> What you are asked to do
Please reproduce, exactly and with nothing else, every line from the one containing "Task: estimate the r2SCAN result for Gd" through the last line of the records below.

> Supplied entries
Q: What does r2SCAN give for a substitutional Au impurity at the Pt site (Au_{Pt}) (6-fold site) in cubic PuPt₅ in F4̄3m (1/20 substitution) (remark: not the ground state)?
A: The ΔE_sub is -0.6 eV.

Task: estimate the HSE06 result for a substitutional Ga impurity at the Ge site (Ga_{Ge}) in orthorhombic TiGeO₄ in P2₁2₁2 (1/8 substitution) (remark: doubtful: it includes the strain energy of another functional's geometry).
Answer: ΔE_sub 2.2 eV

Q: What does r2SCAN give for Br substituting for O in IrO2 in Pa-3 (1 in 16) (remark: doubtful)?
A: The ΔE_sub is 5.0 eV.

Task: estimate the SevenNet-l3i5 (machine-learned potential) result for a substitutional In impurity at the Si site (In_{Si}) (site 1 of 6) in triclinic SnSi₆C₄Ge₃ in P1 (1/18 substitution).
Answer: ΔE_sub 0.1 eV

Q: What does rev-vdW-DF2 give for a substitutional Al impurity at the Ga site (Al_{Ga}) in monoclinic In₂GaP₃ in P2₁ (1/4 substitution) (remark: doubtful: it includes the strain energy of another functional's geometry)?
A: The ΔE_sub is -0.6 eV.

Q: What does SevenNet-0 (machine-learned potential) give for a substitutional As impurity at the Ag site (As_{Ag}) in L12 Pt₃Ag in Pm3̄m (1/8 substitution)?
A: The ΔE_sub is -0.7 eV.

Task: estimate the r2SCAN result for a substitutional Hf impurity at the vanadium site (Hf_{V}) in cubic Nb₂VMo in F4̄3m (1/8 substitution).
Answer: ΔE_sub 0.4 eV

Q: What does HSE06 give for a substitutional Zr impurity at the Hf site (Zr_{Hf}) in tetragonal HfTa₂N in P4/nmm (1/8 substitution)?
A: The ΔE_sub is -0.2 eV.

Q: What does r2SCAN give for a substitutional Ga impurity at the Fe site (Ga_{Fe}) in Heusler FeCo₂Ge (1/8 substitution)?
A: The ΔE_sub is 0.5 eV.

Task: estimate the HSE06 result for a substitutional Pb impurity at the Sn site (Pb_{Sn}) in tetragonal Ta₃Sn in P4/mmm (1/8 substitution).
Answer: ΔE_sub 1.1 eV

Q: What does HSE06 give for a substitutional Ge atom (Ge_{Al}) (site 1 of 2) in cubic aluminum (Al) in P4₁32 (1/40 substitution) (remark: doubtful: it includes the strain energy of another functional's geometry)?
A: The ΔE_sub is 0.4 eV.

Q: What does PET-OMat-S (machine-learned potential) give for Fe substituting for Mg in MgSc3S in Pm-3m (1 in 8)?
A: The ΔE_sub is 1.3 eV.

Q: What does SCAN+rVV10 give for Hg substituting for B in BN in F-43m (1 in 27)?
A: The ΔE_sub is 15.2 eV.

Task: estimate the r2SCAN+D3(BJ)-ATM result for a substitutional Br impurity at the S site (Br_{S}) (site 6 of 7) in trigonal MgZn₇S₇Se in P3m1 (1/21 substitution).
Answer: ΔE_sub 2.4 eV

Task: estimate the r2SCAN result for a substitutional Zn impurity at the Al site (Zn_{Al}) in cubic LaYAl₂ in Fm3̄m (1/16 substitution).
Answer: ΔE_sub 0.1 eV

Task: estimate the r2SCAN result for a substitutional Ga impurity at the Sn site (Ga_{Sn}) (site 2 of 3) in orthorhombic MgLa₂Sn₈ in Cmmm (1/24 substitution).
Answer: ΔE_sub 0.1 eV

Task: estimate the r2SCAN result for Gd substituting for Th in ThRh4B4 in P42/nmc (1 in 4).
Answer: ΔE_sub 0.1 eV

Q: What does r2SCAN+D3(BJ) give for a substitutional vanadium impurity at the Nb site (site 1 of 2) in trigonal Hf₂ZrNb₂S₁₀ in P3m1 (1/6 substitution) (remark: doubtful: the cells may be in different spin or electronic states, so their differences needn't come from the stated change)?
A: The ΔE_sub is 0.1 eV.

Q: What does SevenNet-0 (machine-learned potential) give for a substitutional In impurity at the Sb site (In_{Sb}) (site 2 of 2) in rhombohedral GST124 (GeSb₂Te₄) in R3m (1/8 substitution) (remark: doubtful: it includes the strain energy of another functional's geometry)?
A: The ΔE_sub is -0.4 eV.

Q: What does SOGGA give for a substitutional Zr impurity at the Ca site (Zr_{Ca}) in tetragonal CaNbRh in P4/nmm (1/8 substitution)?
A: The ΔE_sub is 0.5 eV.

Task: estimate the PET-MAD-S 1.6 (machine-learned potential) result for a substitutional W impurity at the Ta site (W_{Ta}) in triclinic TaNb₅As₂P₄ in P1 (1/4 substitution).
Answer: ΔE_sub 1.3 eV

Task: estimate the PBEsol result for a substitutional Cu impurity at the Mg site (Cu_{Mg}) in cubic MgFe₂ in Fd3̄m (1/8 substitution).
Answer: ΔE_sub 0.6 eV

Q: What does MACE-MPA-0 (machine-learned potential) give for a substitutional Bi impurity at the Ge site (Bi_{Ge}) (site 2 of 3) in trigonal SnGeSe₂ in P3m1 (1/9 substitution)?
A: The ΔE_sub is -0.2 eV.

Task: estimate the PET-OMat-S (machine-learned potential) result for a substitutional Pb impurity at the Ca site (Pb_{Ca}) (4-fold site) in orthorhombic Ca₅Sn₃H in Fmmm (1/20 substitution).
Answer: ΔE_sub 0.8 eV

> Solution
Task: estimate the r2SCAN result for Gd substituting for Th in ThRh4B4 in P42/nmc (1 in 4).
Answer: ΔE_sub 0.1 eV

Q: What does r2SCAN+D3(BJ) give for a substitutional vanadium impurity at the Nb site (site 1 of 2) in trigonal Hf₂ZrNb₂S₁₀ in P3m1 (1/6 substitution) (remark: doubtful: the cells may be in different spin or electronic states, so their differences needn't come from the stated change)?
A: The ΔE_sub is 0.1 eV.

Q: What does SevenNet-0 (machine-learned potential) give for a substitutional In impurity at the Sb site (In_{Sb}) (site 2 of 2) in rhombohedral GST124 (GeSb₂Te₄) in R3m (1/8 substitution) (remark: doubtful: it includes the strain energy of another functional's geometry)?
A: The ΔE_sub is -0.4 eV.

Q: What does SOGGA give for a substitutional Zr impurity at the Ca site (Zr_{Ca}) in tetragonal CaNbRh in P4/nmm (1/8 substitution)?
A: The ΔE_sub is 0.5 eV.

Task: estimate the PET-MAD-S 1.6 (machine-learned potential) result for a substitutional W impurity at the Ta site (W_{Ta}) in triclinic TaNb₅As₂P₄ in P1 (1/4 substitution).
Answer: ΔE_sub 1.3 eV

Task: estimate the PBEsol result for a substitutional Cu impurity at the Mg site (Cu_{Mg}) in cubic MgFe₂ in Fd3̄m (1/8 substitution).
Answer: ΔE_sub 0.6 eV

Q: What does MACE-MPA-0 (machine-learned potential) give for a substitutional Bi impurity at the Ge site (Bi_{Ge}) (site 2 of 3) in trigonal SnGeSe₂ in P3m1 (1/9 substitution)?
A: The ΔE_sub is -0.2 eV.

Task: estimate the PET-OMat-S (machine-learned potential) result for a substitutional Pb impurity at the Ca site (Pb_{Ca}) (4-fold site) in orthorhombic Ca₅Sn₃H in Fmmm (1/20 substitution).
Answer: ΔE_sub 0.8 eV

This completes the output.